## What you need to do
The entries below contain a line with "DFT-PBEsol gives the" and a line with "optB88-vdW//r2SCAN+rVV10 predicts that". Quote exactly those two lines and all lines between them.

## Data
- Opening Delimiter -
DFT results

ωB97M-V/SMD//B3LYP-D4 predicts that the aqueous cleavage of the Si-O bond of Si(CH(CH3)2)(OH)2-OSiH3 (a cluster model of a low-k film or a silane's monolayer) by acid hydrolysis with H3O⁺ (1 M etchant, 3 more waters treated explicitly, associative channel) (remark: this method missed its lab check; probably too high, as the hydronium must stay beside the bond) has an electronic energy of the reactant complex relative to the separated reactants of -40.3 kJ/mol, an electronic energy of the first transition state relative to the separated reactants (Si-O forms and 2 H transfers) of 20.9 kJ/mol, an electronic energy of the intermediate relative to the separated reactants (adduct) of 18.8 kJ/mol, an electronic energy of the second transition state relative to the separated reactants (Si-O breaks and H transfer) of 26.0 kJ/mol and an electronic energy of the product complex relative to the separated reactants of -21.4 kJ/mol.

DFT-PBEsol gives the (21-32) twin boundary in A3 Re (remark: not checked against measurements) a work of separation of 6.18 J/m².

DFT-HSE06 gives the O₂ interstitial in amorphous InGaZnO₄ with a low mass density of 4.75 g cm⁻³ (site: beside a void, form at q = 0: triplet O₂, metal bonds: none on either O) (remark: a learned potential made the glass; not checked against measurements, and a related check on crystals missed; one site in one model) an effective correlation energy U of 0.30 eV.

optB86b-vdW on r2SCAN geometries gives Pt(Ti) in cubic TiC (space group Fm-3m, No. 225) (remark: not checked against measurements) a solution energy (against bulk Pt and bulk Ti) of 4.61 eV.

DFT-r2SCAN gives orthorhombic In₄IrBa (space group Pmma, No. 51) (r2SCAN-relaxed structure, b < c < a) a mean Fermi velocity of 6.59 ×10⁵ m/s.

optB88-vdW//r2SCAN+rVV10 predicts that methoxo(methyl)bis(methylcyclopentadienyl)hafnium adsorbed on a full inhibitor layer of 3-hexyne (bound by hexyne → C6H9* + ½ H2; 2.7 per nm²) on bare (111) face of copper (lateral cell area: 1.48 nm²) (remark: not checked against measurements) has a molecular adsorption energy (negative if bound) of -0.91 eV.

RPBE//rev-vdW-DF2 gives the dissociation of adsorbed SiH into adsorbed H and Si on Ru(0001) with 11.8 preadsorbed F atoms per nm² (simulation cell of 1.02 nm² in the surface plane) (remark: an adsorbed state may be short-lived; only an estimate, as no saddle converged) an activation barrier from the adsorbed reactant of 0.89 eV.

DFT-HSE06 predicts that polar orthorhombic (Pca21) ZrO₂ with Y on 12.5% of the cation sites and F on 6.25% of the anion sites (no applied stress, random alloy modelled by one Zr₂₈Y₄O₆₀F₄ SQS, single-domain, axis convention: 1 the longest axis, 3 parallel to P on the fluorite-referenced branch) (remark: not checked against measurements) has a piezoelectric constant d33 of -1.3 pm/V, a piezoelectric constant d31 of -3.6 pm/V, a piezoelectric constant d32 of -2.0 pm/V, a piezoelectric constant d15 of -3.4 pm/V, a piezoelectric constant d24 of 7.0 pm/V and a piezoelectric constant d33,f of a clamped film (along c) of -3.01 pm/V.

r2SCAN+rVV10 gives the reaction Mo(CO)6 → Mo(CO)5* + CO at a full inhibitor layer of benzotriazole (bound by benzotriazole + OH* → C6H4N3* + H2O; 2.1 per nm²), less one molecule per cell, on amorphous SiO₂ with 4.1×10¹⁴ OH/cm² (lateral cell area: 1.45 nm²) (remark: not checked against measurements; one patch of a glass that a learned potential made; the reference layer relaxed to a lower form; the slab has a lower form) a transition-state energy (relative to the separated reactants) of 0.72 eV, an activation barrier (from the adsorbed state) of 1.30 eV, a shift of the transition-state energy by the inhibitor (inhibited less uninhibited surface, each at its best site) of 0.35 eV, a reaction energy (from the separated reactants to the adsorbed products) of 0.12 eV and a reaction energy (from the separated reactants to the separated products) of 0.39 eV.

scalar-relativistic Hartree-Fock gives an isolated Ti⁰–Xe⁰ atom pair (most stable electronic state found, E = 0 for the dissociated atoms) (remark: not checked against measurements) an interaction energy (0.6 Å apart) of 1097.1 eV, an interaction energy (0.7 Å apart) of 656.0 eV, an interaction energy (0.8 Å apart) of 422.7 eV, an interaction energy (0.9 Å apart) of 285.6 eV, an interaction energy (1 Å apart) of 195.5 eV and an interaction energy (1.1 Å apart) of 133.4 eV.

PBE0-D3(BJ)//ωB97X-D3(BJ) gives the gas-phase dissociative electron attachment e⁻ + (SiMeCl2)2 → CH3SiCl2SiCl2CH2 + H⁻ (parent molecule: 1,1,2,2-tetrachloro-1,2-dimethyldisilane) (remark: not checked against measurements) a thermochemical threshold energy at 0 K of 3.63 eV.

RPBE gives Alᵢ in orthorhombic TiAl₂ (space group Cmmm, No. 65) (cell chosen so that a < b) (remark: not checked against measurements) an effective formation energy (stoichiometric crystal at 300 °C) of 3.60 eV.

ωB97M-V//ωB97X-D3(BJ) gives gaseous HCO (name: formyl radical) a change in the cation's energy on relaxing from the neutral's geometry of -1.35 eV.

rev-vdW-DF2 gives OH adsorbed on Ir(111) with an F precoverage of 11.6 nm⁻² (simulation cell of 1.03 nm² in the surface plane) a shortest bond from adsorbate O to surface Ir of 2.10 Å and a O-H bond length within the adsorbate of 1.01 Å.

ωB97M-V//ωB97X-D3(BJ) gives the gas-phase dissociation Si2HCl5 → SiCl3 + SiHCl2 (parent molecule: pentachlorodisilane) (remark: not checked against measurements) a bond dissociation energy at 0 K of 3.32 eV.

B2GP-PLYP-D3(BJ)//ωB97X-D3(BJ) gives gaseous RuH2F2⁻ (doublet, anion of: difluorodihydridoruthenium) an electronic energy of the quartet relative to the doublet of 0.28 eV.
- Closing Delimiter -
## Task answer
DFT-PBEsol gives the (21-32) twin boundary in A3 Re (remark: not checked against measurements) a work of separation of 6.18 J/m².

DFT-HSE06 gives the O₂ interstitial in amorphous InGaZnO₄ with a low mass density of 4.75 g cm⁻³ (site: beside a void, form at q = 0: triplet O₂, metal bonds: none on either O) (remark: a learned potential made the glass; not checked against measurements, and a related check on crystals missed; one site in one model) an effective correlation energy U of 0.30 eV.

optB86b-vdW on r2SCAN geometries gives Pt(Ti) in cubic TiC (space group Fm-3m, No. 225) (remark: not checked against measurements) a solution energy (against bulk Pt and bulk Ti) of 4.61 eV.

DFT-r2SCAN gives orthorhombic In₄IrBa (space group Pmma, No. 51) (r2SCAN-relaxed structure, b < c < a) a mean Fermi velocity of 6.59 ×10⁵ m/s.

optB88-vdW//r2SCAN+rVV10 predicts that methoxo(methyl)bis(methylcyclopentadienyl)hafnium adsorbed on a full inhibitor layer of 3-hexyne (bound by hexyne → C6H9* + ½ H2; 2.7 per nm²) on bare (111) face of copper (lateral cell area: 1.48 nm²) (remark: not checked against measurements) has a molecular adsorption energy (negative if bound) of -0.91 eV.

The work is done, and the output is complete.